• _Action item_
Filter out every line below that lacks "type", and copy the rest.

**********

{"compound": "Ba6TiO8", "space_group": "Fm-3m", "method": "hybrid DFT (HSE06)", "calculated VBM–CBM gap [eV]": 3.37}
{"compound": "Tl2Li3Br5 (010)", "space_group": "No. 12", "system": "4.2 Å film", "method": "DFT (LDA)", "EA [eV]": 2.53}
{"compound": "Ga2V6C", "space_group": "No. 139", "method": "DFT (PBEsol)", "electronic density of states near the Fermi level (within about 0.2 eV) [states/eV per atom]": 0.829}
{"compound": "stannite-type HgCu2GeS4", "system": "Ta substitutional on Ge, 1 in 4", "method": "HLE17", "remark": "doubtful", "M_tot per cell [μB]": 0.185, "largest local magnetic moment (spin contribution) [μB]": 0.140}
{"compound": "K2CsAt3 (11-20)", "space_group": "No. 164", "system": "10.4 Å film", "method": "MS-PBEl", "remark": "doubtful: it includes the strain energy of another functional's geometry", "surface energy σ [J m⁻²]": 0.12}
{"compound": "CrB-type GaLa", "method": "MS-PBEl", "electronic density of states near the Fermi level (within about 0.2 eV) [states/eV per atom]": 0.928, "mean magnitude of the group velocity on the Fermi surface [10⁵ m/s]": 2.295}
{"compound": "InAu3Sc2", "space_group": "No. 164", "system": "neutral Sc vacancy (next to 8 Au and 6 In), 36-atom cell", "method": "DFT (r2SCAN)", "average outward movement of the atoms coordinating the defect site [Å]": 0.000, "max. displacement of host atoms [Å]": 0.185}
{"compound": "Pb4Sn4Te5Se3", "space_group": "Cm", "method": "hybrid DFT (HSE06)", "remark": "doubtful: it includes the strain energy of another functional's geometry", "PbSnSe2–PbSnTe2 mixing energy (P21/m endmembers as reference) [meV per atom]": 34.46}
{"compound": "TaZrSe4", "space_group": "No. 164", "system": "Bi substitutional on Se (next to 3 Ta), 1 in 16", "method": "HISS", "electronic density of states near the Fermi level (within about 0.4 eV) [states/eV per atom]": 0.287}
{"compound": "La2OS2 (010)", "space_group": "No. 36", "system": "7.6 Å film", "method": "HISS+SOC", "calculated VBM–CBM gap [eV]": 3.37}
{"compound": "NpSeO5", "system": "N substitutional on O (site 3 of 3) in a sheet, 5% N", "method": "hybrid DFT (HSE06)", "remark": "doubtful", "EA [eV]": 5.35}
{"compound": "MgHf2Ir3", "space_group": "P4/mmm", "system": "(101) surface, 12.0 Å film", "method": "MS0", "WF [eV]": 3.66}
{"compound": "NbTi2C", "space_group": "No. 12", "method": "DFT (PBEsol)", "electronic density of states near the Fermi level (within about 0.2 eV) [states/eV per atom]": 0.832, "mean magnitude of the group velocity on the Fermi surface [10⁵ m/s]": 3.147, "Hill shear modulus [GPa]": 63.93, "polycrystalline Young's modulus (Hill) [GPa]": 169.2, "VRH Poisson's ratio": 0.324, "polycrystalline longitudinal sound velocity [km/s]": 6.391}
{"compound": "Al3Dy", "system": "slab cut parallel to the (111) plane, about 7 Å thick", "method": "DFT (LDA)", "remark": "doubtful", "spin polarisation in the vicinity of the Fermi level [%]": -78.66}
{"compound": "Pt2Nb2S4Te3Se", "space_group": "No. 1", "method": "r²SCAN+D3(BJ)", "ΔH_f [eV atom⁻¹]": -0.65}
{"compound": "Zn2Cu7 (10-10)", "space_group": "No. 189", "system": "6.0 Å film", "method": "DFT (PBEsol)", "surface energy σ [J m⁻²]": 1.48}
{"compound": "SnHfSrRaO6", "space_group": "No. 216", "system": "K substitutional on Ra, 1 in 4", "method": "TM", "remark": "doubtful: it includes the strain energy of another functional's geometry", "substitution energy [eV]": 4.10}
{"compound": "SbTeI", "space_group": "C2/m", "system": "neutral Te-on-Sb antisite, 36-atom cell, from the pure elements", "method": "HSE06+D3(BJ)", "remark": "doubtful: it includes the strain energy of another functional's geometry", "formation energy [eV]": 1.09}
{"compound": "V4WRu", "system": "(110) film, about 8 Å thick, with Rh for the outermost Ru", "method": "DFT (PBEsol)", "total magnetic moment per atom [μ_B/atom]": 0.06}
{"compound": "ZnSnS2", "space_group": "No. 186", "system": "O substitutional on S (4-fold site), 6.25% O", "method": "DD-r²SCANH", "calculated largest energy gap near the Fermi level [eV]": 1.371, "calculated E_gap (HOMO-LUMO) [eV]": 1.371}
{"compound": "Mg4CdTe5", "space_group": "R3m", "system": "(11-20) surface, 6.8 Å film", "method": "SCAN", "remark": "doubtful: it includes the strain energy of another functional's geometry", "surface energy σ [J m⁻²]": 0.39}
{"compound": "AlRu2Ta3", "space_group": "No. 123", "method": "DFT (PBEsol)", "electronic density of states near the Fermi level (within about 0.4 eV) [states/eV per atom]": 0.735}
{"compound": "BiSrO2Br (010)", "space_group": "No. 11", "system": "10.6 Å film", "method": "HSEsol", "EA [eV]": 1.83}
{"compound": "YAlCO", "space_group": "P63mc", "system": "neutral O vacancy, 32-atom cell, from the pure elements", "method": "DFT (PBEsol)", "formation energy [eV]": 6.11}
{"compound": "Tl2RbCsI4", "space_group": "No. 10", "system": "Pb substitutional on Tl (site 1 of 2), 1 in 8", "method": "GW (G₀W₀@r²SCAN)", "calculated E_gap (HOMO-LUMO) [eV]": 2.230}
{"compound": "Sc3Y4 (100)", "space_group": "No. 139", "system": "8.5 Å film", "method": "DFT (r2SCAN)", "WF [eV]": 3.12}
{"compound": "Cu2MnV6Ti6", "space_group": "No. 69", "method": "hybrid DFT (HSE06)", "calculated VBM–CBM gap [eV]": 0.00}
{"compound": "TaLi3O4", "space_group": "No. 13", "system": "neutral Li vacancy (site 6 of 6), 48-atom cell, from the pure elements", "method": "DFT (PBEsol)", "formation energy [eV]": 5.10}
{"compound": "Hg2CuTi-type CoMn2Ge", "method": "MACE-MPA-0 (machine-learned potential)", "ΔH_f [eV atom⁻¹]": -0.17}
{"compound": "Ag3In", "space_group": "C2/m", "method": "DFT (PBEsol)", "electronic density of states near the Fermi level (within about 0.4 eV) [states/eV per atom]": 0.301}
{"compound": "In3Pd2Sc3 (10-10)", "space_group": "No. 189", "system": "19.2 Å film", "method": "OFR2", "electronic density of states near the Fermi level (within about 0.2 eV) [states/eV per atom]": 0.695}
{"compound": "Ti5Te4 (110)", "space_group": "No. 87", "system": "14.3 Å film", "method": "hybrid DFT (HSE06)", "calculated VBM–CBM gap [eV]": 0.00}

**********

• _Task answer_
{"compound": "stannite-type HgCu2GeS4", "system": "Ta substitutional on Ge, 1 in 4", "method": "HLE17", "remark": "doubtful", "M_tot per cell [μB]": 0.185, "largest local magnetic moment (spin contribution) [μB]": 0.140}
{"compound": "CrB-type GaLa", "method": "MS-PBEl", "electronic density of states near the Fermi level (within about 0.2 eV) [states/eV per atom]": 0.928, "mean magnitude of the group velocity on the Fermi surface [10⁵ m/s]": 2.295}
{"compound": "Hg2CuTi-type CoMn2Ge", "method": "MACE-MPA-0 (machine-learned potential)", "ΔH_f [eV atom⁻¹]": -0.17}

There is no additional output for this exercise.